What the exercise asks: Wherever a line in the data below holds "next", copy that line.

Recorded data:
Calculated properties

Ba6S5Te (space group C2/m) by DFT-HSE06 -> calculated widest gap near the Fermi level 2.816 eV, calculated gap between filled and empty levels 2.816 eV
Y2Al (space group Pnma), (001) surface, 18.7 Å film by WC -> work function 3.38 eV
NbTi4CN4 (space group R-3m), neutral Ti vacancy defect (VTi) (next to 6 N), 40-atom cell, from the pure elements by r2SCAN+SOC (remark: doubtful: it includes the strain energy of another functional's geometry) -> formation energy 3.29 eV
VPd2Ag (space group P4/mmm), (110) surface, 9.8 Å film by rVV10 (remark: doubtful: it includes the strain energy of another functional's geometry) -> surface energy 1.68 J/m2
Al4Pd3Ca2Ge (space group P-4m2), substitutional Y impurity at the Ca site (YCa), 1 in 8 by DFT (LDA) (remark: doubtful: it includes the strain energy of another functional's geometry) -> substitution energy -0.48 eV
InPdGd (space group P-62m) by BEEF-vdW -> density of states within about 0.2 eV of the Fermi level 0.749 states/eV per atom, spin polarisation near the Fermi level -9.49 %, largest spin moment on one atom 6.783 μB
Ga6YCa2, (10-10)-cut slab, about 13 Å thick ({11-20} on the underlying hexagonal axes) by TASK -> work function 3.91 eV
ZnAlNO (space group Pca21), (100) surface, 13.7 Å film by HSEsol -> electron affinity 3.29 eV
WNi9Sn2 (space group P4/mmm) by BEEF-vdW -> density of states within about 0.4 eV of the Fermi level 0.779 states/eV per atom
Al4GaPAs4 (010) surface (space group Imm2), 10.0 Å film by DFT (LDA) (remark: doubtful: it includes the strain energy of another functional's geometry) -> surface energy 0.92 J/m2
ordered CdS0.75Te0.25 (space group P-4m2), substitutional Sb impurity at the S site (SbS) (site 2 of 2), 1 in 12 by M08-SO (remark: doubtful) -> calculated widest gap near the Fermi level 0.402 eV, net spin moment of the cell 1 μB, largest spin moment on one atom 0.458 μB
Al8CoRu7 (space group Cmmm), neutral Al vacancy defect (VAl) (next to 8 Ru), 32-atom cell by DFT-r2SCAN -> mean outward shift of the defect site's first shell of neighbours -0.073 Å, largest shift of a host atom 0.096 Å
GdMg3 (110) surface (space group Fm-3m), 7.7 Å film by DFT-HSE06 (remark: not the ground state) -> net magnetic moment 2.04 μB/atom
Pd3ErS4 (space group Pm-3n), neutral Pd self-interstitial (Pd_i), 32-atom cell by DFT-r2SCAN -> density of states within about 0.4 eV of the Fermi level 0.511 states/eV per atom, spin polarisation near the Fermi level -52.60 %, net spin moment of the cell 10.91 μB, largest spin moment on one atom 2.698 μB
ordered Cd0.8Hg0.2Se (100) surface (space group I-4m2), 6.5 Å film by DFT-PBEsol -> electron affinity 4.29 eV
SrSb2Se4 (space group Fdd2), neutral Sb-on-Sr antisite, 28-atom cell, from the pure elements by r2SCAN+D3(BJ)-ATM -> formation energy 5.13 eV
NiRu6Ta5 (001) surface (space group Immm), 19.1 Å film by DFT-HSE06 -> calculated band gap 0.00 eV
In6Pd (space group P4/mmm) by AM05 -> density of states within about 0.4 eV of the Fermi level 0.451 states/eV per atom
Rh3Ta4 (space group P6/mmm), neutral Rh vacancy defect (VRh), 28-atom cell, Rh-rich by DFT-PBEsol -> formation energy 3.34 eV
Co6Mn5Si (space group Immm) by MACE-MPA-0 (machine-learned potential) -> formation energy -0.18 eV/atom
WMoSe2Te2 (space group P-3m1), Sb substituting for W, 1 in 6 by DFT-HSE06 -> calculated gap between filled and empty levels 0.000 eV
PdRbCsH2 (space group Cmcm) by DFT-HSE06 -> density 4.161 g/cm³, mean distance to the nearest neighbour 2.249 Å, lattice constant a 6.310 Å, lattice constant b 13.16 Å, lattice constant c 6.281 Å, mean distance from Cs to its 5 nearest neighbours 3.155 Å
NaCaCoH6 (space group F-43m), neutral Na vacancy, 36-atom cell by N12 -> net spin moment of the cell 1 μB, largest spin moment on one atom 0.266 μB
Bi2Sb2SeTe5 (space group P2/m) by r2SCAN+D3(BJ) -> onset of strong absorption (10 per μm) 1.117 eV, reflectance at 589 nm 62.65 %, refractive index at 589 nm 5.769, refractive index at 193 nm 1.128, extinction coefficient at 193 nm 1.131
Ag2Au5 (001) surface (space group C2/c), 7.5 Å film by DFT-HSE06 (remark: doubtful: it includes the strain energy of another functional's geometry) -> surface energy 0.98 J/m2
ferroelectric orthorhombic zirconium(IV) oxide by MS-B86bl -> calculated widest gap near the Fermi level 4.277 eV, calculated gap between filled and empty levels 4.277 eV; vs expt.: ZrO2 (phase not stated): band gap 5.8 eV (gate oxide)
CaLaCo4P4 (space group P4/mmm) by DFT-r2SCAN -> density of states within about 0.4 eV of the Fermi level 0.517 states/eV per atom, spin polarisation near the Fermi level 15.49 %, largest spin moment on one atom 0.755 μB
Na6CoSe4 (space group P63mc), neutral Se vacancy (7-fold site), 44-atom cell by DFT-HSE06 (remark: doubtful: the moment doesn't fit the electron count, so bands are partly filled on this k-mesh) -> calculated widest gap near the Fermi level 0.814 eV, calculated gap between filled and empty levels 0.000 eV, net spin moment of the cell 10.5 μB, largest spin moment on one atom 2.531 μB
AlFe2 (101) surface (space group I4/mmm), 13.6 Å film by PBEsol+DMFT -> calculated band gap 0.00 eV
SrSbAsO6 (space group P312) by DFT-PBEsol -> formation energy -1.89 eV/atom
FeWV2 (space group Fm-3m), substitutional Ti impurity at the vanadium site (Ti_V), 1 in 16 by DFT-r2SCAN -> substitution energy -0.10 eV
Hf3Ti2Se8Te2, Cl substituting for Se (site 1 of 8) in a sheet, 1 in 16 by DFT-HSE06 -> calculated widest gap near the Fermi level 0.235 eV, calculated gap between filled and empty levels 0.000 eV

Exercise output:
NbTi4CN4 (space group R-3m), neutral Ti vacancy defect (VTi) (next to 6 N), 40-atom cell, from the pure elements by r2SCAN+SOC (remark: doubtful: it includes the strain energy of another functional's geometry) -> formation energy 3.29 eV
Al8CoRu7 (space group Cmmm), neutral Al vacancy defect (VAl) (next to 8 Ru), 32-atom cell by DFT-r2SCAN -> mean outward shift of the defect site's first shell of neighbours -0.073 Å, largest shift of a host atom 0.096 Å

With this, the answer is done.